#### [WHAT YOU HAVE TO DO]
Restate word for word the lines that begin the listing and end with the line holding "Se 14.867 4.768 7.726".
::: DATA TO PROCESS
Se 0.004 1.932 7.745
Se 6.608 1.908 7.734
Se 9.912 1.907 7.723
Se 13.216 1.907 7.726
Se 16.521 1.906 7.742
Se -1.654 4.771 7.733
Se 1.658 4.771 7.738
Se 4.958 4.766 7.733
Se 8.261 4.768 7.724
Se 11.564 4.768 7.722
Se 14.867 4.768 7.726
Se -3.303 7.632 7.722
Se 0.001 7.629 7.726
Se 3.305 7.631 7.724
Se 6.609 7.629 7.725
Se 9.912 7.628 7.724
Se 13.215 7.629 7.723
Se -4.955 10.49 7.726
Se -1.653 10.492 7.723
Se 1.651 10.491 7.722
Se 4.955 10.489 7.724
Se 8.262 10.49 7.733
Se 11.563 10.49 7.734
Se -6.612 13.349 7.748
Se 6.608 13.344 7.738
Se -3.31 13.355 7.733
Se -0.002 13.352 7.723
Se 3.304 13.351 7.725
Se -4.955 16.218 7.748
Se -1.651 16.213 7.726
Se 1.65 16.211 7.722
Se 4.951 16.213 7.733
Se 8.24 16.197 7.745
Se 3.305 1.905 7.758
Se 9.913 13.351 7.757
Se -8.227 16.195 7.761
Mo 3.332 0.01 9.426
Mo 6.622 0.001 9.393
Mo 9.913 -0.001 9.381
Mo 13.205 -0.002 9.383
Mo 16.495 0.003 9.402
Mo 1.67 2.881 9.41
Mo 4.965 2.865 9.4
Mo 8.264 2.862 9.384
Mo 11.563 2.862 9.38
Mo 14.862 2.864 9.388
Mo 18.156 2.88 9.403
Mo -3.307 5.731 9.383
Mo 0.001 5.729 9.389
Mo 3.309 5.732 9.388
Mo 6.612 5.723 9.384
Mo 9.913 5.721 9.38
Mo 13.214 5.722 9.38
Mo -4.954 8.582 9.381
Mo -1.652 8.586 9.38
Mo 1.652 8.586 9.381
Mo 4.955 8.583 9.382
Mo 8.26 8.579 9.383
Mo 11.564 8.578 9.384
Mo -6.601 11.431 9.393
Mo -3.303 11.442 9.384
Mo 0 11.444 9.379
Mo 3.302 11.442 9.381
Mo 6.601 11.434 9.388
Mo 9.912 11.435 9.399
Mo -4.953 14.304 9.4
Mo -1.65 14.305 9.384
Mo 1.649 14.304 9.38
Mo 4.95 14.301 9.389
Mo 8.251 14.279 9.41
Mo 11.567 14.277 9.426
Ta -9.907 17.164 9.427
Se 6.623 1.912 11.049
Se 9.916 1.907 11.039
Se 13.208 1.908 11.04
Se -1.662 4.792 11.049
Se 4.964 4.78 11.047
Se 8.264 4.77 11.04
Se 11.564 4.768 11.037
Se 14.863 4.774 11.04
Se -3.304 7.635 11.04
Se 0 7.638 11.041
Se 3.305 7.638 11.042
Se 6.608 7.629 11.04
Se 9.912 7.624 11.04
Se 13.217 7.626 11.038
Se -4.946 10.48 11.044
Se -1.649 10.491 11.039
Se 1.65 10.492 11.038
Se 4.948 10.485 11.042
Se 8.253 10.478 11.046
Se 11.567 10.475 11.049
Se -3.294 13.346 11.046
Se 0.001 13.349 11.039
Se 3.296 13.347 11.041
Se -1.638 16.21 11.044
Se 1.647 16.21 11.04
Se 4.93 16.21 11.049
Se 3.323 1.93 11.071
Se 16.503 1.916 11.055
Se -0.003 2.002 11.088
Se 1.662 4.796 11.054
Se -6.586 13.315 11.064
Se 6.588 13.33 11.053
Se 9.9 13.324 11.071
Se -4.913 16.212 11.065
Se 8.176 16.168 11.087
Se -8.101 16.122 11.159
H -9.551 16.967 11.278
::::::
#### [RESULT OF THIS EXERCISE]
Se 0.004 1.932 7.745
Se 6.608 1.908 7.734
Se 9.912 1.907 7.723
Se 13.216 1.907 7.726
Se 16.521 1.906 7.742
Se -1.654 4.771 7.733
Se 1.658 4.771 7.738
Se 4.958 4.766 7.733
Se 8.261 4.768 7.724
Se 11.564 4.768 7.722
Se 14.867 4.768 7.726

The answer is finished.